All the entries that follow are to be returned exactly.

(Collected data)
● ● ● ● ●
Please note that all values here are machine-learned estimates of the indicated method's results, not actual calculations or measurements. Some random noise has been added.

For the relaxed adhesion energy (work per area to split the interface, minimized over which surface keeps the impurity) of an interface holding F at an areal density of 5.6 nm^-2 between Li(110) and AlN(11-20) (remark: this method failed its lab check), estimated r²SCAN+rVV10 yields 2.0 J/m2.
At the estimated HSE06 level, the interstitial binding energy (relative to the existing neutral cluster and a distant neutral interstitial, positive if bound) for the defect in diamond cubic Si (Fd-3m) made by adding one Mo atom in an interstitial position to the Be2V complex is 2.4 eV.
Checked the estimated r²SCAN+rVV10 interfacial work of separation (both surfaces relaxed, impurity retained by the one that binds it more strongly) for Bi(0001) on Ta2Si(101) with 1.3e15 Mn atoms per square centimetre between them (remark: this method has passed no lab check, and failed one on pairs that react) and got about 2.73 J/m2.
Going by estimated HSE06, the Eb for neutral defects (positive = bound) for the Cu–Al complex (Cu_Hf–Al_i) in hafnon (HfSiO4) should be about 8.9 eV.
[estimated HSE06] The attachment energy (one extra neutral interstitial joining a neutral cluster, positive if bound) for a single Cu interstitial attached to a monovacancy with four Bi substituted in its first shell in diamond cubic Si is about 0.58 eV.
Q: What is the estimated HSE06 binding energy (neutral defects, positive if bound) for the complex formed by an interstitial hydrogen atom and antimony at the oxygen position in ceria (CeO2)? A: 1.6 eV.
If estimated r²SCAN+rVV10 is used for a film of Au(001) on PtCoO2(01-12) with 12.7 atoms of B per square nanometre at the interface (remark: this method has passed no lab check, and failed one on pairs that react), the resulting interfacial work of separation (both surfaces relaxed, impurity retained by the one that binds it more strongly) is 1.63 J/m2.
Method: estimated HSE06; property: defect binding energy (pair and separate parts all uncharged, positive means bound); structure: a defect pair in WSe2 monolayer with an extra Mo atom on the monolayer next to a single Br atom replacing Se; value: 2.92 eV.
In estimated r2SCAN, the work of separation associated with Sb(0001) in contact with S-terminated Ti2SC(0001) across an interface containing 3.8e14 atoms/cm² of P (remark: not checked against measurements) is 0.1 J/m2.
Next is the defect in diamond cubic Si (Fd-3m, no. 227) made by adding interstitial F to the vacancy-centred Bi4V cluster (remark: all defects neutral), where estimated HSE06 puts the binding energy of the added interstitial at 0.35 eV.
Estimated HSE06 predicts the pair binding energy (> 0 is attractive) for neutral defects for interstitial Cl next to interstitial Na in diamond cubic Si (Fd-3m) to be 1.0 eV.
For a system consisting of the iron-tantalum pair (Fe_i–Ta_i) in zinc blende SiGe (alloy with ordered site occupancy), the estimated HSE06 association energy (positive means attraction) for neutral defects is about 1.90 eV.
If estimated r2SCAN is used for Cr(110) on N-terminated Ti3AlN(001) with 9.9 atoms/nm² of Cl trapped beneath the film (remark: not checked against measurements), the resulting impurity-modified work of separation is 0.7 J/m2.
When Ni2Si(100) covered first with H at a dose of 3.9e14 cm^-2 and then with Sb(0001) (remark: this method has passed no lab check, and failed one on pairs that react) is treated with estimated r²SCAN+rVV10, the relaxed work of adhesion is about 1.2 J/m2.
● ● ● ● ●
● **Response below**
Please note that all values here are machine-learned estimates of the indicated method's results, not actual calculations or measurements. Some random noise has been added.

For the relaxed adhesion energy (work per area to split the interface, minimized over which surface keeps the impurity) of an interface holding F at an areal density of 5.6 nm^-2 between Li(110) and AlN(11-20) (remark: this method failed its lab check), estimated r²SCAN+rVV10 yields 2.0 J/m2.
At the estimated HSE06 level, the interstitial binding energy (relative to the existing neutral cluster and a distant neutral interstitial, positive if bound) for the defect in diamond cubic Si (Fd-3m) made by adding one Mo atom in an interstitial position to the Be2V complex is 2.4 eV.
Checked the estimated r²SCAN+rVV10 interfacial work of separation (both surfaces relaxed, impurity retained by the one that binds it more strongly) for Bi(0001) on Ta2Si(101) with 1.3e15 Mn atoms per square centimetre between them (remark: this method has passed no lab check, and failed one on pairs that react) and got about 2.73 J/m2.
Going by estimated HSE06, the Eb for neutral defects (positive = bound) for the Cu–Al complex (Cu_Hf–Al_i) in hafnon (HfSiO4) should be about 8.9 eV.
[estimated HSE06] The attachment energy (one extra neutral interstitial joining a neutral cluster, positive if bound) for a single Cu interstitial attached to a monovacancy with four Bi substituted in its first shell in diamond cubic Si is about 0.58 eV.
Q: What is the estimated HSE06 binding energy (neutral defects, positive if bound) for the complex formed by an interstitial hydrogen atom and antimony at the oxygen position in ceria (CeO2)? A: 1.6 eV.
If estimated r²SCAN+rVV10 is used for a film of Au(001) on PtCoO2(01-12) with 12.7 atoms of B per square nanometre at the interface (remark: this method has passed no lab check, and failed one on pairs that react), the resulting interfacial work of separation (both surfaces relaxed, impurity retained by the one that binds it more strongly) is 1.63 J/m2.
Method: estimated HSE06; property: defect binding energy (pair and separate parts all uncharged, positive means bound); structure: a defect pair in WSe2 monolayer with an extra Mo atom on the monolayer next to a single Br atom replacing Se; value: 2.92 eV.
In estimated r2SCAN, the work of separation associated with Sb(0001) in contact with S-terminated Ti2SC(0001) across an interface containing 3.8e14 atoms/cm² of P (remark: not checked against measurements) is 0.1 J/m2.
Next is the defect in diamond cubic Si (Fd-3m, no. 227) made by adding interstitial F to the vacancy-centred Bi4V cluster (remark: all defects neutral), where estimated HSE06 puts the binding energy of the added interstitial at 0.35 eV.
Estimated HSE06 predicts the pair binding energy (> 0 is attractive) for neutral defects for interstitial Cl next to interstitial Na in diamond cubic Si (Fd-3m) to be 1.0 eV.
For a system consisting of the iron-tantalum pair (Fe_i–Ta_i) in zinc blende SiGe (alloy with ordered site occupancy), the estimated HSE06 association energy (positive means attraction) for neutral defects is about 1.90 eV.
If estimated r2SCAN is used for Cr(110) on N-terminated Ti3AlN(001) with 9.9 atoms/nm² of Cl trapped beneath the film (remark: not checked against measurements), the resulting impurity-modified work of separation is 0.7 J/m2.
When Ni2Si(100) covered first with H at a dose of 3.9e14 cm^-2 and then with Sb(0001) (remark: this method has passed no lab check, and failed one on pairs that react) is treated with estimated r²SCAN+rVV10, the relaxed work of adhesion is about 1.2 J/m2.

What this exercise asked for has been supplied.